What the task requires →
Pull every line with "Lattice" from the material.

Entries supplied →
——
Relaxed structures: R-3c FeBO3(10-11) on P3121 BeF2(10-10)

2 cells of FeBO3(10-11) on 2 of BeF2(10-10), with [1-210] along [1-210]; the film is strained by +2.4% and +0.0% in the plane and −0.3% along its normal. The learned potential PET-MAD placed the film on the substrate, for up to three pairs of terminations. DFT then relaxed up to 6 Å on each side of the interface, with the rest of the substrate held and the rest of the film rigid, and the same atoms of each slab alone.

The interface (18 B, 30 Be, 60 F, 18 Fe and 54 O atoms), relaxed in r2SCAN+rVV10:
180
Lattice="4.6128 0 0 0 10.1866 0 0 0 50.4" pbc="T T F"
F 1.142 1.489 6.511
F 1.142 6.582 6.511
F 2.245 4.191 6.662
F 2.245 9.285 6.662
Be 1.271 0.248 7.233
Be 1.271 5.341 7.233
Be 3.41 3.613 7.361
Be 3.41 8.706 7.361
F 4.559 4.516 7.483
F 4.559 9.609 7.483
F 3.411 2.386 8.197
F 3.411 7.479 8.197
F 1.821 0.474 8.716
F 1.821 5.567 8.716
Be 2.519 1.706 9.287
Be 2.519 6.799 9.287
F 1.559 2.815 9.781
F 1.559 7.909 9.781
F 3.404 1.204 10.455
F 3.404 6.297 10.455
F 4.234 3.95 10.911
F 4.234 9.044 10.911
Be 1.049 3.393 11.12
Be 1.049 8.487 11.12
Be 3.36 0.018 11.457
Be 3.36 5.111 11.457
F 1.926 4.562 11.656
F 1.926 9.655 11.656
F 1.082 2.229 12.143
F 1.082 7.323 12.143
F 3.911 0.531 12.802
F 3.911 5.625 12.802
Be 0.197 1.698 13.289
Be 0.197 6.791 13.289
F 3.911 2.864 13.776
F 3.911 7.957 13.776
F 1.082 1.166 14.435
F 1.082 6.26 14.435
F 1.926 3.927 14.922
F 1.926 9.02 14.922
Be 3.361 3.396 15.116
Be 3.361 8.489 15.116
Be 1.055 0 15.457
Be 1.055 5.093 15.457
F 4.232 4.562 15.651
F 4.232 9.655 15.651
F 3.389 2.229 16.138
F 3.389 7.323 16.138
F 1.605 0.531 16.797
F 1.605 5.625 16.797
Be 2.503 1.698 17.284
Be 2.503 6.791 17.284
F 1.605 2.864 17.771
F 1.605 7.957 17.771
F 3.389 1.166 18.43
F 3.389 6.26 18.43
F 4.232 3.927 18.917
F 4.232 9.02 18.917
Be 1.055 3.396 19.111
Be 1.055 8.489 19.111
Be 3.361 0 19.451
Be 3.361 5.093 19.451
F 1.926 4.562 19.645
F 1.926 9.655 19.645
F 1.082 2.229 20.132
F 1.082 7.323 20.132
F 3.914 0.533 20.792
F 3.948 5.584 20.791
Be 0.257 1.641 21.3
Be 0.312 6.673 21.296
F 4.109 7.809 21.936
F 4.051 2.744 22.023
F 1.255 1.021 22.288
F 1.278 6.038 22.322
F 2.252 9.046 22.958
F 2.121 3.824 23.244
Be 3.63 8.385 23.272
Be 3.573 3.32 23.381
Be 1.289 10.17 23.413
Be 1.248 5.074 23.538
F 4.522 9.559 23.72
F 4.436 4.535 23.782
F 3.761 7.219 24.34
F 3.645 2.224 24.49
F 1.58 0.805 24.726
F 1.731 5.843 24.785
F 2.021 8.411 25.279
Be 2.632 6.947 25.398
Be 2.684 1.596 25.526
O 3.215 0.367 26.458
F 2.188 2.676 26.515
Fe 1.546 9.451 26.798
O 2.626 6.612 27.018
O 0.474 7.757 27.036
O 0.652 0.758 27.532
B 1.372 6.784 27.536
B 3.889 0.775 27.585
O 0.062 3.42 28.317
O 2.381 8.791 28.423
Fe 1.614 2.416 28.45
Fe 3.869 7.466 28.545
O 3.224 1.148 28.715
O 0.869 6.204 28.67
O 2.587 3.94 29.335
B 3.974 3.858 29.377
O 0.252 9.024 29.485
B 1.619 9.06 29.548
O 0.95 1.559 30.222
O 3.216 6.659 30.212
Fe 3.94 0.403 30.442
Fe 1.608 5.383 30.363
O 0.001 4.226 30.57
O 2.313 9.359 30.679
B 1.623 1.905 31.367
O 3.003 1.923 31.368
O 0.688 6.978 31.351
B 3.928 6.982 31.365
O 2.306 4.648 32.138
O 0 9.741 32.138
Fe 3.924 3.436 32.326
Fe 1.618 8.53 32.326
O 0.931 2.229 32.514
O 3.238 7.322 32.514
O 0.235 4.981 33.287
B 1.615 4.984 33.285
O 2.542 10.075 33.287
B 3.922 10.077 33.285
O 3.236 2.65 34.057
O 0.93 7.744 34.057
Fe 1.62 1.438 34.246
Fe 3.926 6.531 34.246
O 4.612 0.231 34.432
O 2.305 5.324 34.432
O 0.695 2.984 35.205
B 3.928 2.986 35.204
B 1.622 8.079 35.204
O 3.002 8.077 35.205
O 2.306 0.65 35.976
O 0 5.743 35.976
Fe 1.618 4.532 36.164
Fe 3.924 9.625 36.164
O 3.238 3.324 36.352
O 0.931 8.417 36.352
O 0.235 0.984 37.125
B 1.615 0.986 37.123
O 2.542 6.077 37.125
B 3.922 6.08 37.123
O 0.93 3.746 37.895
O 3.236 8.839 37.895
Fe 3.926 2.533 38.083
Fe 1.62 7.626 38.083
O 2.305 1.326 38.27
O 4.612 6.42 38.27
B 1.626 4.096 39.034
B 3.937 9.199 39.005
O 3.006 4.072 39.06
O 0.704 9.162 39.052
O 0.004 1.676 39.638
O 2.342 6.847 39.835
Fe 1.616 0.537 39.949
Fe 3.941 5.666 40.075
O 3.23 9.581 40.13
O 0.914 4.428 40.181
B 3.95 2.012 40.777
O 2.578 2.007 40.91
B 1.705 7.235 41.033
O 0.304 7.169 41.066
O 3.189 4.778 41.748
Fe 3.883 8.75 41.729
O 0.146 2.27 41.836
O 0.854 9.892 41.782
Fe 1.631 3.655 41.86
O 2.409 7.7 42.085
B 3.874 4.218 42.835
B 1.525 0.163 42.931
O 2.922 0.075 42.952
O 0.538 4.467 43.115
Fe 3.945 1.593 43.415
O 3.063 3.232 43.496
O 0.878 0.77 43.958

The strained slab of R-3c FeBO3(10-11) alone (18 B, 18 Fe and 54 O atoms), relaxed in r2SCAN+rVV10:
90
Lattice="4.6128 0 0 0 10.1866 0 0 0 30.72" pbc="T T F"
O 3.261 0.086 6.599
O 0.775 7.772 7.041
Fe 1.63 9.481 7.051
O 2.842 6.526 7.423
B 3.89 0.738 7.614
O 0.673 0.874 7.563
B 1.557 6.79 7.695
O 0.106 3.43 8.464
Fe 3.949 7.425 8.629
O 3.222 1.181 8.75
O 2.454 8.798 8.657
Fe 1.577 2.342 8.766
O 0.9 6.248 8.798
O 2.607 3.92 9.478
B 3.998 3.865 9.52
O 0.293 9.076 9.601
B 1.655 9.066 9.73
O 0.939 1.536 10.408
O 3.236 6.668 10.368
Fe 1.634 5.418 10.484
Fe 3.927 0.364 10.568
O 0.022 4.229 10.715
O 2.321 9.395 10.874
B 1.64 1.898 11.545
O 3.012 1.918 11.503
O 0.702 7.001 11.503
B 3.938 6.99 11.516
O 2.316 4.657 12.293
O 0.01 9.75 12.293
Fe 3.934 3.445 12.481
Fe 1.628 8.538 12.481
O 0.942 2.237 12.669
O 3.248 7.33 12.669
O 0.245 4.99 13.442
B 1.625 4.993 13.44
O 2.552 10.083 13.442
B 3.932 10.086 13.44
O 3.246 2.659 14.212
O 0.94 7.752 14.212
Fe 1.63 1.446 14.4
Fe 3.936 6.54 14.4
O 0.009 0.239 14.587
O 2.315 5.333 14.587
O 0.705 2.992 15.36
B 3.938 2.994 15.359
B 1.632 8.088 15.359
O 3.012 8.086 15.36
O 2.316 0.659 16.13
O 0.01 5.752 16.13
Fe 1.628 4.54 16.319
Fe 3.934 9.634 16.319
O 3.248 3.333 16.506
O 0.942 8.426 16.506
O 0.245 0.992 17.279
B 1.625 0.995 17.277
O 2.552 6.085 17.279
B 3.932 6.088 17.277
O 0.94 3.754 18.049
O 3.246 8.847 18.049
Fe 3.936 2.542 18.238
Fe 1.63 7.635 18.238
O 2.315 1.335 18.425
O 0.009 6.428 18.425
B 1.636 4.105 19.189
O 3.017 4.081 19.214
O 0.714 9.17 19.207
B 3.947 9.207 19.16
O 0.014 1.684 19.793
O 2.353 6.856 19.989
Fe 1.627 0.545 20.104
Fe 3.951 5.674 20.23
O 0.924 4.436 20.336
O 3.24 9.59 20.285
B 3.96 2.021 20.932
O 2.588 2.016 21.064
O 0.314 7.177 21.22
B 1.715 7.244 21.188
O 3.199 4.786 21.902
Fe 3.893 8.759 21.884
O 0.864 9.9 21.937
O 0.156 2.279 21.991
Fe 1.641 3.663 22.015
O 2.419 7.708 22.24
B 3.884 4.227 22.99
O 2.933 0.083 23.107
B 1.535 0.171 23.085
O 0.548 4.475 23.27
Fe 3.955 1.601 23.57
O 3.073 3.241 23.65
O 0.888 0.778 24.113

The interface (18 B, 30 Be, 60 F, 18 Fe and 54 O atoms), relaxed in r2SCAN+rVV10:
180
Lattice="4.6128 0 0 0 10.1866 0 0 0 51.2" pbc="T T F"
F 3.949 0.493 6.792
F 3.949 5.586 6.792
Be 4.519 1.45 7.644
Be 4.519 6.543 7.644
F 3.923 2.797 7.975
F 3.923 7.89 7.975
F 1.081 1.13 8.562
F 1.081 6.223 8.562
F 1.969 3.918 9.116
F 1.969 9.011 9.116
Be 3.399 3.399 9.3
Be 3.399 8.493 9.3
Be 1.102 5.08 9.618
Be 1.102 10.173 9.618
F 4.274 4.565 9.812
F 4.274 9.658 9.812
F 3.427 2.254 10.353
F 3.427 7.347 10.353
F 1.631 0.557 10.946
F 1.631 5.651 10.946
Be 2.517 1.712 11.48
Be 2.517 6.806 11.48
F 1.604 2.866 11.968
F 1.604 7.96 11.968
F 3.389 1.166 12.631
F 3.389 6.26 12.631
F 4.232 3.927 13.118
F 4.232 9.02 13.118
Be 1.055 3.396 13.312
Be 1.055 8.489 13.312
Be 3.361 0 13.653
Be 3.361 5.093 13.653
F 1.926 4.562 13.847
F 1.926 9.655 13.847
F 1.082 2.229 14.334
F 1.082 7.323 14.334
F 3.911 0.531 14.993
F 3.911 5.625 14.993
Be 0.197 1.698 15.48
Be 0.197 6.791 15.48
F 3.911 2.864 15.967
F 3.911 7.957 15.967
F 1.082 1.166 16.626
F 1.082 6.26 16.626
F 1.926 3.927 17.113
F 1.926 9.02 17.113
Be 3.361 3.396 17.307
Be 3.361 8.489 17.307
Be 1.055 0 17.647
Be 1.055 5.093 17.647
F 4.232 4.562 17.841
F 4.232 9.655 17.841
F 3.389 2.229 18.329
F 3.389 7.323 18.329
F 1.605 0.531 18.987
F 1.605 5.625 18.987
Be 2.503 1.698 19.475
Be 2.503 6.791 19.475
F 1.605 2.864 19.962
F 1.605 7.957 19.962
F 3.389 1.166 20.621
F 3.389 6.26 20.621
F 4.192 3.852 21.004
F 4.275 9.082 21.07
Be 1.018 3.374 21.33
Be 1.077 8.528 21.279
Be 3.346 5.025 21.55
Be 3.409 0.031 21.651
F 1.89 4.584 21.759
F 1.981 9.645 21.878
F 1.019 7.319 22.223
F 1.021 2.409 22.575
F 4.014 0.615 22.927
F 3.984 5.428 22.892
Be 0.12 6.712 23.293
F 3.61 7.755 23.619
Be 0.269 1.631 23.734
F 1.142 6.3 24.387
F 3.936 2.508 24.615
F 1.199 0.946 24.808
Be 3.15 8.44 24.917
F 1.956 3.949 25.04
F 3.897 9.732 25.105
F 1.664 8.702 25.199
Be 1.129 5.184 25.419
Be 3.333 3.501 25.63
F 4.26 4.778 25.589
Be 0.727 9.886 25.675
F 3.767 7.469 26.007
O 1.722 5.753 26.835
F 3.176 3.175 27.132
O 0.445 9.714 27.244
Fe 3.28 6.596 27.562
O 2.796 0.261 27.8
B 4.086 0.057 28.064
B 1.214 5.373 28.059
O 4.473 5.321 28.154
O 3.001 7.928 28.838
O 0.714 2.877 28.882
Fe 1.645 9.44 28.884
Fe 3.691 3.741 29.046
O 2.078 5.278 29.103
O 4.587 0.2 29.354
O 0.473 7.502 29.883
B 1.367 2.448 29.977
O 2.751 2.356 29.957
B 3.739 7.577 30
O 4.388 4.777 30.741
O 2.16 9.89 30.757
Fe 1.365 6.027 30.933
Fe 3.755 0.91 30.977
O 3.026 7.242 31.122
O 0.715 2.137 31.16
O 2.328 4.465 31.875
B 3.709 4.463 31.893
O 0.057 9.53 31.893
B 1.433 9.547 31.881
O 3.032 1.717 32.668
O 0.726 6.811 32.668
Fe 1.414 2.929 32.856
Fe 3.72 8.022 32.856
O 4.407 4.137 33.044
O 2.1 9.23 33.044
O 0.49 1.384 33.817
B 3.723 1.381 33.815
B 1.417 6.475 33.815
O 2.796 6.477 33.817
O 2.102 3.715 34.587
O 4.408 8.808 34.587
Fe 3.719 4.928 34.776
Fe 1.412 10.021 34.776
O 3.033 1.041 34.963
O 0.727 6.135 34.963
O 0.03 3.382 35.736
B 1.41 3.38 35.734
O 2.337 8.475 35.736
B 3.716 8.473 35.734
O 0.726 0.622 36.506
O 3.032 5.715 36.506
Fe 3.72 1.833 36.694
Fe 1.414 6.927 36.694
O 2.1 3.041 36.882
O 4.407 8.135 36.882
B 1.417 0.286 37.653
O 2.796 0.288 37.655
O 0.49 5.382 37.655
B 3.723 5.379 37.653
O 4.408 2.62 38.425
O 2.102 7.713 38.425
Fe 1.412 3.832 38.614
Fe 3.719 8.925 38.614
O 3.033 5.039 38.8
O 0.727 10.132 38.8
B 1.401 7.353 39.536
O 2.332 2.293 39.59
B 3.712 2.269 39.564
O 0.022 7.39 39.582
O 0.721 4.69 40.168
O 2.996 9.705 40.365
Fe 3.722 5.828 40.479
Fe 1.397 0.7 40.605
O 4.425 1.938 40.712
O 2.108 6.971 40.661
B 1.388 4.353 41.307
O 2.761 4.358 41.44
B 3.634 9.317 41.563
O 0.421 9.383 41.596
O 2.15 1.588 42.278
O 4.484 6.66 42.312
Fe 1.455 7.801 42.259
Fe 3.708 2.711 42.391
O 0.58 4.095 42.366
O 2.929 8.852 42.615
B 1.464 2.147 43.366
B 3.813 6.203 43.461
O 2.416 6.291 43.483
O 0.187 1.899 43.645
Fe 1.393 4.773 43.946
O 2.275 3.133 44.026
O 4.46 5.596 44.489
——
Expected answer →
Lattice="4.6128 0 0 0 10.1866 0 0 0 50.4" pbc="T T F"
Lattice="4.6128 0 0 0 10.1866 0 0 0 30.72" pbc="T T F"
Lattice="4.6128 0 0 0 10.1866 0 0 0 51.2" pbc="T T F"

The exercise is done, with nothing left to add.